◆ Work instructions:
Starting at the line that contains "intermetallic Zr₆AgIn (No." and ending at the line that contains "Within r²SCAN, intermetallic VMn₃Ir₁₂", the lines below are to be given again exactly, with nothing added.

◆ Records contained in a dataset:

Computed values

intermetallic La₆Zn₅Ga (No. 65) was studied in r²SCAN, where its occupation n_4s per Ga atom equals 1.2, its EF-referenced center of mass of the occupied Ga 4s partial DOS equals -5.89 eV, its occupation n_4p per Ga atom equals 2.1 and its EF-referenced center of mass of the occupied Ga 4p partial DOS equals -1.36 eV.
Within r²SCAN, ytterbium hafnium phosphide (YbHfP₂) (No. 166) is found to have an occupation n_5d per Yb atom of 2.0, an occupation n_4f per Yb atom of 13.6, an EF-referenced center of mass of the occupied Yb 4f partial DOS of -0.31 eV, an occupation n_5d per Hf atom of 2.8, an occupation n_3p per P atom of 3.8 and an EF-referenced center of mass of the occupied P 3p partial DOS of -3.11 eV.
Zn5Ga (Cmmm) was studied in r²SCAN, where its occupation n_3d per Zn atom equals 10, its EF-referenced center of mass of the occupied Zn 3d partial DOS equals -7.89 eV, its occupation n_4s per Ga atom equals 1.7, its EF-referenced center of mass of the occupied Ga 4s partial DOS equals -6.61 eV, its occupation n_4p per Ga atom equals 3.4 and its EF-referenced center of mass of the occupied Ga 4p partial DOS equals -4.07 eV.
Within r2SCAN+rVV10, aluminum chromium telluride (AlCrTe₄) (No. 10) is found to have an occupation n_3p per Al atom of 2.0, an occupation n_3d per Cr atom of 4.9, an EF-referenced center of mass of the occupied Cr 3d partial DOS of -1.83 eV, an occupation n_5s per Te atom of 1.8, an EF-referenced center of mass of the occupied Te 5s partial DOS of -10.83 eV and an occupation n_5p per Te atom of 4.2.
intermetallic Zr₆AgIn (No. 200) was studied in r²SCAN, where its occupation n_5p per In atom equals 2.5 and its EF-referenced center of mass of the occupied In 5p partial DOS equals -2.20 eV.
magnesium molybdenum oxide (Mg₂MoO₄) (No. 91) was studied in r2SCAN+U, where its occupation n_4d per Mo atom equals 3.7, its VBM-referenced center of mass of the occupied Mo 4d partial DOS equals -3.62 eV, its occupation n_2p per O atom equals 5.2 and its VBM-referenced center of mass of the occupied O 2p partial DOS equals -3.46 eV.
Within r²SCAN, intermetallic VMn₃Ir₁₂ (No. 123) is found to have an occupation n_3d per V atom of 3.8, an EF-referenced center of mass of the occupied V 3d partial DOS of -2.63 eV, an occupation n_3d per Mn atom of 5.6, an EF-referenced center of mass of the occupied Mn 3d partial DOS of -2.85 eV, an occupation n_5d per Ir atom of 7.9 and an EF-referenced center of mass of the occupied Ir 5d partial DOS of -3.54 eV.
intermetallic Pt₂Ag₃Au₃ (No. 71) was studied in r²SCAN, where its occupation n_5d per Pt atom equals 9.2, its EF-referenced center of mass of the occupied Pt 5d partial DOS equals -2.45 eV, its occupation n_4d per Ag atom equals 9.8, its EF-referenced center of mass of the occupied Ag 4d partial DOS equals -4.52 eV, its occupation n_5d per Au atom equals 9.8 and its EF-referenced center of mass of the occupied Au 5d partial DOS equals -4.28 eV.
holmium ruthenium boride (HoRu₃B₂) (No. 191) was studied in r²SCAN, where its occupation n_5d per Ho atom equals 2.0, its EF-referenced center of mass of the occupied Ho 5d partial DOS equals -2.40 eV, its occupation n_4d per Ru atom equals 7.2, its EF-referenced center of mass of the occupied Ru 4d partial DOS equals -2.65 eV, its occupation n_2p per B atom equals 2.4 and its EF-referenced center of mass of the occupied B 2p partial DOS equals -3.91 eV.
Within r2SCAN+rVV10, barium lutetium aluminum selenide (Ba₂LuAlSe₅) (No. 2) is found to have an occupation n_4p per Se atom of 5.0 and a VBM-referenced center of mass of the occupied Se 4p partial DOS of -1.74 eV.
Within r²SCAN, Am₃O₃S (No. 148) is found to have an occupation n_6d per Am atom of 1.2, an EF-referenced center of mass of the occupied Am 6d partial DOS of -4.20 eV, an occupation n_5f per Am atom of 6.4, an EF-referenced center of mass of the occupied Am 5f partial DOS of -0.78 eV, an occupation n_2p per O atom of 4.7 and an EF-referenced center of mass of the occupied O 2p partial DOS of -4.46 eV.
Within r²SCAN, PdTeSe₂ (No. 13) is found to have an occupation n_4d per Pd atom of 8.8, an EF-referenced center of mass of the occupied Pd 4d partial DOS of -3.78 eV, an occupation n_5s per Te atom of 1.9, an EF-referenced center of mass of the occupied Te 5s partial DOS of -11.07 eV, an occupation n_5p per Te atom of 3.9 and an EF-referenced center of mass of the occupied Te 5p partial DOS of -2.69 eV.
Within r²SCAN, intermetallic In₂Ga₇ (No. 162) is found to have an occupation n_4p per Ga atom of 1.9 and an EF-referenced center of mass of the occupied Ga 4p partial DOS of -3.75 eV.
intermetallic Ca₂Pd₅Ga₂Al (No. 127) was studied in r²SCAN, where its occupation n_4d per Pd atom equals 9.4, its EF-referenced center of mass of the occupied Pd 4d partial DOS equals -3.39 eV, its occupation n_4s per Ga atom equals 1.2, its EF-referenced center of mass of the occupied Ga 4s partial DOS equals -7.20 eV, its occupation n_4p per Ga atom equals 2.4 and its EF-referenced center of mass of the occupied Ga 4p partial DOS equals -3.24 eV.
Within r²SCAN, intermetallic Ca₂LaAg (No. 99) is found to have an occupation n_5d per La atom of 2.5, an EF-referenced center of mass of the occupied La 5d partial DOS of -1.08 eV, an occupation n_4f per La atom of 0.1, an EF-referenced center of mass of the occupied La 4f partial DOS of -1.02 eV, an occupation n_4d per Ag atom of 9.8 and an EF-referenced center of mass of the occupied Ag 4d partial DOS of -5.01 eV.
Within r2SCAN+rVV10, C₁₅H₁₃AgN₈O₃ (No. 2) is found to have an occupation n_2p per N atom of 3.0, a VBM-referenced center of mass of the occupied N 2p partial DOS of -5.29 eV, an occupation n_1s per H atom of 0.7 and a VBM-referenced center of mass of the occupied H 1s partial DOS of -6.01 eV.
lanthanum cobalt gallium carbide (La₂Co₂GaC) (No. 71) was studied in r²SCAN, where its occupation n_5d per La atom equals 2.1, its EF-referenced center of mass of the occupied La 5d partial DOS equals -2.44 eV, its occupation n_4f per La atom equals 0.2, its EF-referenced center of mass of the occupied La 4f partial DOS equals -1.85 eV, its occupation n_3d per Co atom equals 7.8 and its EF-referenced center of mass of the occupied Co 3d partial DOS equals -2.11 eV.
Ca2PdPt4Ge3 (P-4m2) was studied in r²SCAN, where its occupation n_4p per Ge atom equals 3.0 and its EF-referenced center of mass of the occupied Ge 4p partial DOS equals -4.09 eV.
Within r²SCAN, La4RuZn (C2/c) is found to have an occupation n_3d per Zn atom of 9.9 and an EF-referenced center of mass of the occupied Zn 3d partial DOS of -7.16 eV.
Ta2O5 (Pbam) was studied in r²SCAN, where its occupation n_5d per Ta atom equals 2.3, its VBM-referenced center of mass of the occupied Ta 5d partial DOS equals -3.71 eV, its occupation n_2p per O atom equals 4.9 and its VBM-referenced center of mass of the occupied O 2p partial DOS equals -2.51 eV.
intermetallic BaMgZnIn₂ (No. 119) was studied in r²SCAN, where its occupation n_5p per Ba atom equals 6.0, its EF-referenced center of mass of the occupied Ba 5p partial DOS equals -13.68 eV, its occupation n_3d per Zn atom equals 10, its EF-referenced center of mass of the occupied Zn 3d partial DOS equals -7.15 eV, its occupation n_5s per In atom equals 1.5 and its EF-referenced center of mass of the occupied In 5s partial DOS equals -5.43 eV.
Within r2SCAN+rVV10, C19H15NO4 (P-1) is found to have an occupation n_2p per N atom of 3.4 and a VBM-referenced center of mass of the occupied N 2p partial DOS of -5.44 eV.
Within r²SCAN, AgAs2O6 (C2/c) is found to have an occupation n_2p per O atom of 4.9 and a VBM-referenced center of mass of the occupied O 2p partial DOS of -3.42 eV.
Ba2RhGa2 (C2/m) was studied in r²SCAN, where its occupation n_4p per Ga atom equals 2.5 and its EF-referenced center of mass of the occupied Ga 4p partial DOS equals -1.83 eV.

◆ The answer:
intermetallic Zr₆AgIn (No. 200) was studied in r²SCAN, where its occupation n_5p per In atom equals 2.5 and its EF-referenced center of mass of the occupied In 5p partial DOS equals -2.20 eV.
magnesium molybdenum oxide (Mg₂MoO₄) (No. 91) was studied in r2SCAN+U, where its occupation n_4d per Mo atom equals 3.7, its VBM-referenced center of mass of the occupied Mo 4d partial DOS equals -3.62 eV, its occupation n_2p per O atom equals 5.2 and its VBM-referenced center of mass of the occupied O 2p partial DOS equals -3.46 eV.
Within r²SCAN, intermetallic VMn₃Ir₁₂ (No. 123) is found to have an occupation n_3d per V atom of 3.8, an EF-referenced center of mass of the occupied V 3d partial DOS of -2.63 eV, an occupation n_3d per Mn atom of 5.6, an EF-referenced center of mass of the occupied Mn 3d partial DOS of -2.85 eV, an occupation n_5d per Ir atom of 7.9 and an EF-referenced center of mass of the occupied Ir 5d partial DOS of -3.54 eV.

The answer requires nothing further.